• [TASK PROMPT]: Which lines run from the one containing "RhLaGe (P6₃/mmc), (11-20)" to the end of the entries? Copy them exactly, both ends included, and give nothing else.

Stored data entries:
ordered Mg₀.₅Zn₀.₅S (Pmn2₁), (110) facet, film thickness 10.1 Å | DFT-PBEsol | surface energy γ: 0.51 J m-2
Sc2Pt4AlGe (Amm2), (010) surface, 8.8 Å film | r²SCAN+SOC (remark: doubtful: it includes the strain energy of another functional's geometry) | surface energy γ: 1.76 J m-2
Rh₂B (Pnma), (010) facet, film thickness 5.7 Å | r²SCAN+D3(BJ) | surface energy γ: 2.47 J m-2
Cu₂PtFe (P4mm), (110) facet, film thickness 3.8 Å | DFT-r2SCAN (remark: doubtful: it includes the strain energy of another functional's geometry) | surface energy γ: 1.90 J m-2
MnCaF₆ (C2/m), (010) facet, film thickness 8.6 Å | DFT-HSE06 | surface energy γ: 0.60 J m-2
IrTiGe (P-6m2), (11-20) facet, film thickness 10.6 Å | HSEsol (remark: doubtful: it includes the strain energy of another functional's geometry) | surface energy γ: 2.42 J m-2
CsErS2 (R-3m), (11-20) surface, 4.0 Å film | MACE-MPA-0 (machine-learned potential) | surface energy γ: 0.31 J m-2
Pd₈Te (I4/mmm), (110) facet, film thickness 11.7 Å | r²SCAN+SOC (remark: doubtful: it includes the strain energy of another functional's geometry) | surface energy γ: 1.70 J m-2
ZnPd₂Sc₃ (P4/mmm), (110) facet, film thickness 9.3 Å | DFT-r2SCAN | surface energy γ: 1.35 J m-2
W₄VNb₅ (P4/mmm), (101) facet, film thickness 6.3 Å | MACE-MPA-0 (machine-learned potential) | surface energy γ: 3.06 J m-2
Ga₂Zn₂MgBa (P-3m1), (11-20) facet, film thickness 8.8 Å | DFT-PBEsol | surface energy γ: 0.80 J m-2
CeSI (Pbca), (001) surface, 11.1 Å film | DFT-PBEsol | surface energy γ: 0.65 J m-2
lutetium oxyselenide (P6₃/mmc), (11-20) facet, film thickness 3.7 Å | DFT-PBEsol | surface energy γ: 0.99 J m-2
Ni₄Co₃Fe₂ (C2/m), (001) facet, film thickness 10.5 Å | DFT-PBEsol | surface energy γ: 2.81 J m-2
InCuPt₂ (I4/mmm), (100) facet, film thickness 6.0 Å | DFT-HSE06 (remark: doubtful: it includes the strain energy of another functional's geometry) | surface energy γ: 1.54 J m-2
Sn₂CdBeAs₄ (I-4), (100) facet, film thickness 8.7 Å | PET-OMat-S+D3(BJ) (machine-learned potential) | surface energy γ: 0.85 J m-2
Ta2Rh2In (I4/mmm), (001) surface, 8.4 Å film | DFT-PBEsol | surface energy γ: 3.75 J m-2
InSiO₃ (P-31m), (11-20) facet, film thickness 4.8 Å | DFT-r2SCAN | surface energy γ: 0.90 J m-2
FeNi₃ (P4/nmm), (100) facet, film thickness 7.3 Å | BLYP (remark: doubtful: it includes the strain energy of another functional's geometry) | surface energy γ: 1.97 J m-2
Al₂Ni₂PtCo (P4mm), (110) facet, film thickness 8.0 Å | SOGGA (remark: doubtful: it includes the strain energy of another functional's geometry) | surface energy γ: 2.11 J m-2
Hg2Zn3S4Se (Cm), (010) surface, 7.9 Å film | BEEF-vdW (remark: doubtful: it includes the strain energy of another functional's geometry) | surface energy γ: 0.31 J m-2
ordered InP₀.₂As₀.₈ (I4/mmm), (100) facet, film thickness 7.9 Å | WC (remark: doubtful: it includes the strain energy of another functional's geometry) | surface energy γ: 0.61 J m-2
RhLaGe (P6₃/mmc), (11-20) facet, film thickness 6.4 Å | DFT-r2SCAN | surface energy γ: 1.34 J m-2
Ba₂N₂At (C2/c), (010) facet, film thickness 4.4 Å | DFT-HSE06 (remark: doubtful: it includes the strain energy of another functional's geometry) | surface energy γ: 0.36 J m-2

• [SOLUTION]:
RhLaGe (P6₃/mmc), (11-20) facet, film thickness 6.4 Å | DFT-r2SCAN | surface energy γ: 1.34 J m-2
Ba₂N₂At (C2/c), (010) facet, film thickness 4.4 Å | DFT-HSE06 (remark: doubtful: it includes the strain energy of another functional's geometry) | surface energy γ: 0.36 J m-2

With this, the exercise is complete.